* **Aim of the exercise**
Only an exact copy of the records below will serve as the answer.

_____

{"formula": "Ba2InSn2", "sg": "C2/m, no. 12", "xc": "DFT (r2SCAN)", "plasma frequency [eV]": 1.21, "rms Fermi velocity [×10⁵ m/s]": 3.50, "resistivity times mean free path [×10⁻¹⁶ Ω m²]": 126, "lowest plasma frequency [eV]": 0.93, "highest plasma frequency [eV]": 1.53, "resistivity times mean free path along best axis [×10⁻¹⁶ Ω m²]": 88.9}
{"formula": "WH", "sg": "P63/mmc, no. 194", "xc": "DFT (r2SCAN)", "plasma frequency [eV]": 5.16, "rms Fermi velocity [×10⁵ m/s]": 5.54, "resistivity times mean free path [×10⁻¹⁶ Ω m²]": 10.6, "lowest plasma frequency [eV]": 3.64, "highest plasma frequency [eV]": 7.31, "resistivity times mean free path along best axis [×10⁻¹⁶ Ω m²]": 5.60}
{"formula": "CaCuGa", "sg": "Imm2, no. 44", "xc": "DFT (r2SCAN)", "plasma frequency [eV]": 3.89, "rms Fermi velocity [×10⁵ m/s]": 4.65, "resistivity times mean free path [×10⁻¹⁶ Ω m²]": 17.0, "lowest plasma frequency [eV]": 3.01, "highest plasma frequency [eV]": 4.49, "resistivity times mean free path along best axis [×10⁻¹⁶ Ω m²]": 14.2}
{"formula": "TaRh2Zn", "sg": "I4/mmm, no. 139", "xc": "DFT (r2SCAN)", "plasma frequency [eV]": 4.98, "rms Fermi velocity [×10⁵ m/s]": 6.95, "resistivity times mean free path [×10⁻¹⁶ Ω m²]": 14.0, "lowest plasma frequency [eV]": 2.52, "highest plasma frequency [eV]": 7.86, "resistivity times mean free path along best axis [×10⁻¹⁶ Ω m²]": 5.68}
{"formula": "Hf4AlAs", "sg": "I422, no. 97", "xc": "DFT (r2SCAN)", "plasma frequency [eV]": 2.88, "rms Fermi velocity [×10⁵ m/s]": 4.38, "resistivity times mean free path [×10⁻¹⁶ Ω m²]": 27.1, "lowest plasma frequency [eV]": 2.54, "highest plasma frequency [eV]": 3.47, "resistivity times mean free path along best axis [×10⁻¹⁶ Ω m²]": 18.5}
{"formula": "La2Ni15Ag2", "sg": "R-3m, no. 166", "xc": "DFT (r2SCAN)", "plasma frequency [eV]": 2.83, "rms Fermi velocity [×10⁵ m/s]": 1.86, "resistivity times mean free path [×10⁻¹⁶ Ω m²]": 16.4, "lowest plasma frequency [eV]": 2.81, "highest plasma frequency [eV]": 2.88, "resistivity times mean free path along best axis [×10⁻¹⁶ Ω m²]": 15.4}
{"formula": "TiRhPdCu", "sg": "Pmmm, no. 47", "xc": "DFT (r2SCAN)", "plasma frequency [eV]": 2.74, "rms Fermi velocity [×10⁵ m/s]": 4.57, "resistivity times mean free path [×10⁻¹⁶ Ω m²]": 33.7, "lowest plasma frequency [eV]": 2.43, "highest plasma frequency [eV]": 3.08, "resistivity times mean free path along best axis [×10⁻¹⁶ Ω m²]": 28.4}
{"formula": "GaZrSe", "sg": "I4/mmm, no. 139", "xc": "DFT (r2SCAN)", "plasma frequency [eV]": 4.52, "rms Fermi velocity [×10⁵ m/s]": 6.22, "resistivity times mean free path [×10⁻¹⁶ Ω m²]": 16.6, "lowest plasma frequency [eV]": 2.39, "highest plasma frequency [eV]": 5.28, "resistivity times mean free path along best axis [×10⁻¹⁶ Ω m²]": 12.9}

_____

* **Response box**
{"formula": "Ba2InSn2", "sg": "C2/m, no. 12", "xc": "DFT (r2SCAN)", "plasma frequency [eV]": 1.21, "rms Fermi velocity [×10⁵ m/s]": 3.50, "resistivity times mean free path [×10⁻¹⁶ Ω m²]": 126, "lowest plasma frequency [eV]": 0.93, "highest plasma frequency [eV]": 1.53, "resistivity times mean free path along best axis [×10⁻¹⁶ Ω m²]": 88.9}
{"formula": "WH", "sg": "P63/mmc, no. 194", "xc": "DFT (r2SCAN)", "plasma frequency [eV]": 5.16, "rms Fermi velocity [×10⁵ m/s]": 5.54, "resistivity times mean free path [×10⁻¹⁶ Ω m²]": 10.6, "lowest plasma frequency [eV]": 3.64, "highest plasma frequency [eV]": 7.31, "resistivity times mean free path along best axis [×10⁻¹⁶ Ω m²]": 5.60}
{"formula": "CaCuGa", "sg": "Imm2, no. 44", "xc": "DFT (r2SCAN)", "plasma frequency [eV]": 3.89, "rms Fermi velocity [×10⁵ m/s]": 4.65, "resistivity times mean free path [×10⁻¹⁶ Ω m²]": 17.0, "lowest plasma frequency [eV]": 3.01, "highest plasma frequency [eV]": 4.49, "resistivity times mean free path along best axis [×10⁻¹⁶ Ω m²]": 14.2}
{"formula": "TaRh2Zn", "sg": "I4/mmm, no. 139", "xc": "DFT (r2SCAN)", "plasma frequency [eV]": 4.98, "rms Fermi velocity [×10⁵ m/s]": 6.95, "resistivity times mean free path [×10⁻¹⁶ Ω m²]": 14.0, "lowest plasma frequency [eV]": 2.52, "highest plasma frequency [eV]": 7.86, "resistivity times mean free path along best axis [×10⁻¹⁶ Ω m²]": 5.68}
{"formula": "Hf4AlAs", "sg": "I422, no. 97", "xc": "DFT (r2SCAN)", "plasma frequency [eV]": 2.88, "rms Fermi velocity [×10⁵ m/s]": 4.38, "resistivity times mean free path [×10⁻¹⁶ Ω m²]": 27.1, "lowest plasma frequency [eV]": 2.54, "highest plasma frequency [eV]": 3.47, "resistivity times mean free path along best axis [×10⁻¹⁶ Ω m²]": 18.5}
{"formula": "La2Ni15Ag2", "sg": "R-3m, no. 166", "xc": "DFT (r2SCAN)", "plasma frequency [eV]": 2.83, "rms Fermi velocity [×10⁵ m/s]": 1.86, "resistivity times mean free path [×10⁻¹⁶ Ω m²]": 16.4, "lowest plasma frequency [eV]": 2.81, "highest plasma frequency [eV]": 2.88, "resistivity times mean free path along best axis [×10⁻¹⁶ Ω m²]": 15.4}
{"formula": "TiRhPdCu", "sg": "Pmmm, no. 47", "xc": "DFT (r2SCAN)", "plasma frequency [eV]": 2.74, "rms Fermi velocity [×10⁵ m/s]": 4.57, "resistivity times mean free path [×10⁻¹⁶ Ω m²]": 33.7, "lowest plasma frequency [eV]": 2.43, "highest plasma frequency [eV]": 3.08, "resistivity times mean free path along best axis [×10⁻¹⁶ Ω m²]": 28.4}
{"formula": "GaZrSe", "sg": "I4/mmm, no. 139", "xc": "DFT (r2SCAN)", "plasma frequency [eV]": 4.52, "rms Fermi velocity [×10⁵ m/s]": 6.22, "resistivity times mean free path [×10⁻¹⁶ Ω m²]": 16.6, "lowest plasma frequency [eV]": 2.39, "highest plasma frequency [eV]": 5.28, "resistivity times mean free path along best axis [×10⁻¹⁶ Ω m²]": 12.9}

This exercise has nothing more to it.